### What the exercise asks
Repeat exactly the lines from the start of the records below through the line that contains "Estimated by a model fitted to DFT", including both.

Dataset entries
These calculated values have been blurred a little, so none is exact.

Going by approximate r²SCAN+rVV10 with HSE06 band edges, the barrier height for electrons going from TeO2 to PtTeS for monolayer PtTeS stacked on monolayer TeO2 should be -2.00 eV.
If approximate r²SCAN+rVV10 with HSE06 band edges is used for monolayer MgI2 stacked on monolayer BN, the resulting barrier height for electrons going from BN to MgI2 is -1.75 eV.
Density functional theory with approximate r²SCAN+rVV10 with HSE06 band edges puts the barrier height for electrons going from PbBi2Te4 to SnS for monolayer SnS stacked on monolayer PbBi2Te4 at about 1.94 eV.
What does approximate r²SCAN+rVV10 with HSE06 band edges give for the barrier height for electrons going from HfSe2 to MoS2 of monolayer MoS2 stacked on monolayer HfSe2? 0.53 eV.
Approximate r²SCAN+rVV10 with HSE06 band edges predicts the barrier height for electrons going from PdSe2 to PtSeTe for monolayer PtSeTe stacked on monolayer PdSe2 to be about -0.5 eV.
If you need the barrier height for electrons going from MoS2 to CdI2 for monolayer CdI2 stacked on monolayer MoS2, approximate r²SCAN+rVV10 with HSE06 band edges gives about 0.72 eV.
For reference, the approximate r²SCAN+rVV10 with HSE06 band edges barrier height for electrons going from InSe to Bi2Se3 for Bi2Se3 on InSe is about -0.97 eV.
When SnSb2Te4 on SnSe2 (remark: unreliable, as it has next to no gap) is treated with approximate r²SCAN+rVV10 with HSE06 band edges, the barrier height for electrons going from SnSe2 to SnSb2Te4 is 0.5 eV.
For monolayer InSe stacked on monolayer phosphorene, approximate r²SCAN+rVV10 with HSE06 band edges gives the barrier height for electrons going from phosphorene to InSe as -0.39 eV.
The short answer is that the approximate r²SCAN+rVV10 with HSE06 band edges barrier height for electrons going from In2Se3-oct to MoSeTe for monolayer MoSeTe stacked on monolayer In2Se3-oct (remark: unreliable, as it has next to no gap) is 2.2 eV.

Estimated by a model fitted to DFT

a Sn(100)/Ti4O5(101) junction was studied in ML-r2SCAN+rVV10, where its work of separation equals 2.28 J/m².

Machine-learning estimates, not calculations

Within estimated HSE06, a complex of Ti substituting for Hf and a H atom at an interstitial site in monoclinic HfO2 [P21/c] is found to have a binding energy of the complex formed via Ti_Hf(-1) + H_i(-1) → Ti_Hf–H_i(-2) of -0.1 eV.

### Answer to this problem
These calculated values have been blurred a little, so none is exact.

Going by approximate r²SCAN+rVV10 with HSE06 band edges, the barrier height for electrons going from TeO2 to PtTeS for monolayer PtTeS stacked on monolayer TeO2 should be -2.00 eV.
If approximate r²SCAN+rVV10 with HSE06 band edges is used for monolayer MgI2 stacked on monolayer BN, the resulting barrier height for electrons going from BN to MgI2 is -1.75 eV.
Density functional theory with approximate r²SCAN+rVV10 with HSE06 band edges puts the barrier height for electrons going from PbBi2Te4 to SnS for monolayer SnS stacked on monolayer PbBi2Te4 at about 1.94 eV.
What does approximate r²SCAN+rVV10 with HSE06 band edges give for the barrier height for electrons going from HfSe2 to MoS2 of monolayer MoS2 stacked on monolayer HfSe2? 0.53 eV.
Approximate r²SCAN+rVV10 with HSE06 band edges predicts the barrier height for electrons going from PdSe2 to PtSeTe for monolayer PtSeTe stacked on monolayer PdSe2 to be about -0.5 eV.
If you need the barrier height for electrons going from MoS2 to CdI2 for monolayer CdI2 stacked on monolayer MoS2, approximate r²SCAN+rVV10 with HSE06 band edges gives about 0.72 eV.
For reference, the approximate r²SCAN+rVV10 with HSE06 band edges barrier height for electrons going from InSe to Bi2Se3 for Bi2Se3 on InSe is about -0.97 eV.
When SnSb2Te4 on SnSe2 (remark: unreliable, as it has next to no gap) is treated with approximate r²SCAN+rVV10 with HSE06 band edges, the barrier height for electrons going from SnSe2 to SnSb2Te4 is 0.5 eV.
For monolayer InSe stacked on monolayer phosphorene, approximate r²SCAN+rVV10 with HSE06 band edges gives the barrier height for electrons going from phosphorene to InSe as -0.39 eV.
The short answer is that the approximate r²SCAN+rVV10 with HSE06 band edges barrier height for electrons going from In2Se3-oct to MoSeTe for monolayer MoSeTe stacked on monolayer In2Se3-oct (remark: unreliable, as it has next to no gap) is 2.2 eV.

Estimated by a model fitted to DFT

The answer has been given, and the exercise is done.